# Task directions
All records that follow are to be restated exactly.

○ ○ ○

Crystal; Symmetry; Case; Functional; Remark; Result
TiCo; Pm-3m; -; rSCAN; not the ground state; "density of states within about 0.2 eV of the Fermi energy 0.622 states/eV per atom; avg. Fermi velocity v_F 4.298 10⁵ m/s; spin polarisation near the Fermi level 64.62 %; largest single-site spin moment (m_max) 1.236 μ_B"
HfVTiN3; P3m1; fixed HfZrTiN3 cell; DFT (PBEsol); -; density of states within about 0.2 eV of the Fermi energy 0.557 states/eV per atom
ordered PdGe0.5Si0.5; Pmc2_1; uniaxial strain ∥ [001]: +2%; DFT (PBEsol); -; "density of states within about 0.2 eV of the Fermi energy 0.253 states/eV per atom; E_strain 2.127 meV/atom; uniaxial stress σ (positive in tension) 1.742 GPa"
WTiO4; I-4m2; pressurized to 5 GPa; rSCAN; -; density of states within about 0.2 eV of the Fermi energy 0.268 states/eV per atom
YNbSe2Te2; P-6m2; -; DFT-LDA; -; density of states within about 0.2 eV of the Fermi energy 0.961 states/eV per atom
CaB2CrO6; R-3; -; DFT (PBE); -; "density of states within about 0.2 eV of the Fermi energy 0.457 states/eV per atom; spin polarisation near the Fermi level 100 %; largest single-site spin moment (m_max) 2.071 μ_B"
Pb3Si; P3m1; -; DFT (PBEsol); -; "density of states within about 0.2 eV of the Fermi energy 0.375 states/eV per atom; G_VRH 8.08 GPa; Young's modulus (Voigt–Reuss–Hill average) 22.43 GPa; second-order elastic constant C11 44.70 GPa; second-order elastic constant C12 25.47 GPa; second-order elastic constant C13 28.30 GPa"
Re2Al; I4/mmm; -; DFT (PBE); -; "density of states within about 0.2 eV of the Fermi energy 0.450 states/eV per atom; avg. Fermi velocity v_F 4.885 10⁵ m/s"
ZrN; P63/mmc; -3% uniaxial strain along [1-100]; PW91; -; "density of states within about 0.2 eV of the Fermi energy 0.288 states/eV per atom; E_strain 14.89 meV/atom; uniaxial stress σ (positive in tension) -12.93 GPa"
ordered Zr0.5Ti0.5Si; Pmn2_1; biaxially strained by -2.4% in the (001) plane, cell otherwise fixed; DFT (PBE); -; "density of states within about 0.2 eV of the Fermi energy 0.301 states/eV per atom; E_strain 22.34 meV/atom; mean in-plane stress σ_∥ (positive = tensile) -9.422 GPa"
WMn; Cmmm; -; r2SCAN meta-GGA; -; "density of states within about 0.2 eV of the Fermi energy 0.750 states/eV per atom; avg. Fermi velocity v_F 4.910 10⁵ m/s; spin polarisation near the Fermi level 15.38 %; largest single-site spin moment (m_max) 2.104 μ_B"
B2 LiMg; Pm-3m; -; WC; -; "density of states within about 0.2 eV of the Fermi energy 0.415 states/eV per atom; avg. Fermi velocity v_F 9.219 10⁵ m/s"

○ ○ ○

# Solution below
Crystal; Symmetry; Case; Functional; Remark; Result
TiCo; Pm-3m; -; rSCAN; not the ground state; "density of states within about 0.2 eV of the Fermi energy 0.622 states/eV per atom; avg. Fermi velocity v_F 4.298 10⁵ m/s; spin polarisation near the Fermi level 64.62 %; largest single-site spin moment (m_max) 1.236 μ_B"
HfVTiN3; P3m1; fixed HfZrTiN3 cell; DFT (PBEsol); -; density of states within about 0.2 eV of the Fermi energy 0.557 states/eV per atom
ordered PdGe0.5Si0.5; Pmc2_1; uniaxial strain ∥ [001]: +2%; DFT (PBEsol); -; "density of states within about 0.2 eV of the Fermi energy 0.253 states/eV per atom; E_strain 2.127 meV/atom; uniaxial stress σ (positive in tension) 1.742 GPa"
WTiO4; I-4m2; pressurized to 5 GPa; rSCAN; -; density of states within about 0.2 eV of the Fermi energy 0.268 states/eV per atom
YNbSe2Te2; P-6m2; -; DFT-LDA; -; density of states within about 0.2 eV of the Fermi energy 0.961 states/eV per atom
CaB2CrO6; R-3; -; DFT (PBE); -; "density of states within about 0.2 eV of the Fermi energy 0.457 states/eV per atom; spin polarisation near the Fermi level 100 %; largest single-site spin moment (m_max) 2.071 μ_B"
Pb3Si; P3m1; -; DFT (PBEsol); -; "density of states within about 0.2 eV of the Fermi energy 0.375 states/eV per atom; G_VRH 8.08 GPa; Young's modulus (Voigt–Reuss–Hill average) 22.43 GPa; second-order elastic constant C11 44.70 GPa; second-order elastic constant C12 25.47 GPa; second-order elastic constant C13 28.30 GPa"
Re2Al; I4/mmm; -; DFT (PBE); -; "density of states within about 0.2 eV of the Fermi energy 0.450 states/eV per atom; avg. Fermi velocity v_F 4.885 10⁵ m/s"
ZrN; P63/mmc; -3% uniaxial strain along [1-100]; PW91; -; "density of states within about 0.2 eV of the Fermi energy 0.288 states/eV per atom; E_strain 14.89 meV/atom; uniaxial stress σ (positive in tension) -12.93 GPa"
ordered Zr0.5Ti0.5Si; Pmn2_1; biaxially strained by -2.4% in the (001) plane, cell otherwise fixed; DFT (PBE); -; "density of states within about 0.2 eV of the Fermi energy 0.301 states/eV per atom; E_strain 22.34 meV/atom; mean in-plane stress σ_∥ (positive = tensile) -9.422 GPa"
WMn; Cmmm; -; r2SCAN meta-GGA; -; "density of states within about 0.2 eV of the Fermi energy 0.750 states/eV per atom; avg. Fermi velocity v_F 4.910 10⁵ m/s; spin polarisation near the Fermi level 15.38 %; largest single-site spin moment (m_max) 2.104 μ_B"
B2 LiMg; Pm-3m; -; WC; -; "density of states within about 0.2 eV of the Fermi energy 0.415 states/eV per atom; avg. Fermi velocity v_F 9.219 10⁵ m/s"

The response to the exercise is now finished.